• _WORK ORDER_
Set down the line that has "A: The valence" and each line beneath it, through the last line of the entries, exactly and with no others.

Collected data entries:
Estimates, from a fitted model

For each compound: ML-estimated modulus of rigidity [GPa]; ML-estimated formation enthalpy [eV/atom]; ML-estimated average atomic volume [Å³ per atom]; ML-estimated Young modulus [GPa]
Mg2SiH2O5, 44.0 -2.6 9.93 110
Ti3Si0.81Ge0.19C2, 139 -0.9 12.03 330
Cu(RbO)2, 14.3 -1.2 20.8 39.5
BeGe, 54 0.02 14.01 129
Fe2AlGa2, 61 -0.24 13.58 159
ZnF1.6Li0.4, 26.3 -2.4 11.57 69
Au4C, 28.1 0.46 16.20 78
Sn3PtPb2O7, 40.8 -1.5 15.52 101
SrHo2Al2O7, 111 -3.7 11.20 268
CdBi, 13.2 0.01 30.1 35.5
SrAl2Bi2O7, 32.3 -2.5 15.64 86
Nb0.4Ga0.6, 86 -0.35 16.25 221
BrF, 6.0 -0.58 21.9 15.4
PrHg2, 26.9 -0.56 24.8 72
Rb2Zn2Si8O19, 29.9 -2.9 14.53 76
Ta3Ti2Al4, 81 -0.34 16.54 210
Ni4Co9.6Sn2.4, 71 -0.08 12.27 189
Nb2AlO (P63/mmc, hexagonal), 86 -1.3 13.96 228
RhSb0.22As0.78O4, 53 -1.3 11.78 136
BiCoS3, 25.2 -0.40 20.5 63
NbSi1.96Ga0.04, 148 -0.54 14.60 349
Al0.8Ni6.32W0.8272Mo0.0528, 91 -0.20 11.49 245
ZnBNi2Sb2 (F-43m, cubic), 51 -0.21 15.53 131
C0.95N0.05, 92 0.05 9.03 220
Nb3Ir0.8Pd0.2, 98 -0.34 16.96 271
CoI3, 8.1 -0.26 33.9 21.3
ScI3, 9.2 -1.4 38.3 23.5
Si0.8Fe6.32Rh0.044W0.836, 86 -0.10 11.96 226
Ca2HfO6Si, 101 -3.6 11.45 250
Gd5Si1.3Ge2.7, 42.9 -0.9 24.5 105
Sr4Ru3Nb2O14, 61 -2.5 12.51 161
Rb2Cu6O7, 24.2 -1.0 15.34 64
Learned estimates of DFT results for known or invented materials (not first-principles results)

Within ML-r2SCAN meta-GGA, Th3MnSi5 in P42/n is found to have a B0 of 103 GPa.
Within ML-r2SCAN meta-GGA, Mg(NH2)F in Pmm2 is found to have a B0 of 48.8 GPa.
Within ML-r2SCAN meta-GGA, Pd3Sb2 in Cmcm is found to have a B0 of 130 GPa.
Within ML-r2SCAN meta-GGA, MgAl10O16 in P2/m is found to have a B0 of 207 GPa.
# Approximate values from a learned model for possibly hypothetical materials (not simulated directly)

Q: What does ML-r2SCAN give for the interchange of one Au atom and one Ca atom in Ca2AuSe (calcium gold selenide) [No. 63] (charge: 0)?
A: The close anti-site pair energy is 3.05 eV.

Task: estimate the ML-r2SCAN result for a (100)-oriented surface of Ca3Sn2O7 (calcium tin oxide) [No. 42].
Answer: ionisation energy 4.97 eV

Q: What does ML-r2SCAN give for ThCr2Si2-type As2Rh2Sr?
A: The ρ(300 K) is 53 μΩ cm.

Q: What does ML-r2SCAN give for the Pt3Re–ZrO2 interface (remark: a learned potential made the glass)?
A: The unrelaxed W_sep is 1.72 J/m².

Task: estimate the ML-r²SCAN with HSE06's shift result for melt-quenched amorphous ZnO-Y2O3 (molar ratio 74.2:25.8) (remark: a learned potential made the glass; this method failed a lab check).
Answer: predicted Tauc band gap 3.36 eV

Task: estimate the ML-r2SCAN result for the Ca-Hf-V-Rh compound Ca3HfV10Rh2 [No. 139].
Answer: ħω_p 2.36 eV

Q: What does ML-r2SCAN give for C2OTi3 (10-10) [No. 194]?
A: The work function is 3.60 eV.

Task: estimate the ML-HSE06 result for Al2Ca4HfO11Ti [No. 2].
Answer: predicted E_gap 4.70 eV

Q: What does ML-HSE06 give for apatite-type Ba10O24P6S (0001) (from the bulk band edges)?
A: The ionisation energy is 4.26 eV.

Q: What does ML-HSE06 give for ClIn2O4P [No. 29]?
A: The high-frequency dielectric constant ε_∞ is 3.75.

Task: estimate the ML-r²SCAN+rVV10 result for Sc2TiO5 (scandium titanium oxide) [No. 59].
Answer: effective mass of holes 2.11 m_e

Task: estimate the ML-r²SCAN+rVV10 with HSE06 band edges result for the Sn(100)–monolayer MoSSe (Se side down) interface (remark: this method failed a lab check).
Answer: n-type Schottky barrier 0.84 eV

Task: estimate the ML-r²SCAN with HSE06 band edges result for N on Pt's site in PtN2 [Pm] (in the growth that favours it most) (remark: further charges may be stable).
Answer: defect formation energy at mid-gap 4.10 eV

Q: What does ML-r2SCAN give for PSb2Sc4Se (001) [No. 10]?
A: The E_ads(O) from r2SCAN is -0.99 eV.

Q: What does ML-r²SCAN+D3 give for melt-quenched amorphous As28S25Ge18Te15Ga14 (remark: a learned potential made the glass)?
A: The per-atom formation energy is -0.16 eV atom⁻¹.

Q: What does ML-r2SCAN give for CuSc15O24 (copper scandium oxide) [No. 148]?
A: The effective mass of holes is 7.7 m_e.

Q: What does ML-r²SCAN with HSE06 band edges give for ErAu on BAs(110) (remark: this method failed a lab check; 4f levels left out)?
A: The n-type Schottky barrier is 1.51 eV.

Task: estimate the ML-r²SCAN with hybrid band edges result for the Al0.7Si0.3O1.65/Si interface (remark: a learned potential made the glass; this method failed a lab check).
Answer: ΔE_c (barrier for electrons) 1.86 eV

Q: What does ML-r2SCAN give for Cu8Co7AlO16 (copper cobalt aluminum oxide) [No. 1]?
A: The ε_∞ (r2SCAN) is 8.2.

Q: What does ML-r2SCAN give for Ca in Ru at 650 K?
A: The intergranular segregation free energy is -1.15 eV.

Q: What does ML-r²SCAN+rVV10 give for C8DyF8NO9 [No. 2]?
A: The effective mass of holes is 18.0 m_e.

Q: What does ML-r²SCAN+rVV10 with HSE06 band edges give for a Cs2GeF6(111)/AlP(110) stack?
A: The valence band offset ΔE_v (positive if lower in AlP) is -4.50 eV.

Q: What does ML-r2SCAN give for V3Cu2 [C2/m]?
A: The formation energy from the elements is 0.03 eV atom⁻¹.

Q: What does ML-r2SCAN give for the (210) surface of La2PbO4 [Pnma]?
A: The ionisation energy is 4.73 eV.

• _SOLUTION TO THIS EXERCISE_
A: The valence band offset ΔE_v (positive if lower in AlP) is -4.50 eV.

Q: What does ML-r2SCAN give for V3Cu2 [C2/m]?
A: The formation energy from the elements is 0.03 eV atom⁻¹.

Q: What does ML-r2SCAN give for the (210) surface of La2PbO4 [Pnma]?
A: The ionisation energy is 4.73 eV.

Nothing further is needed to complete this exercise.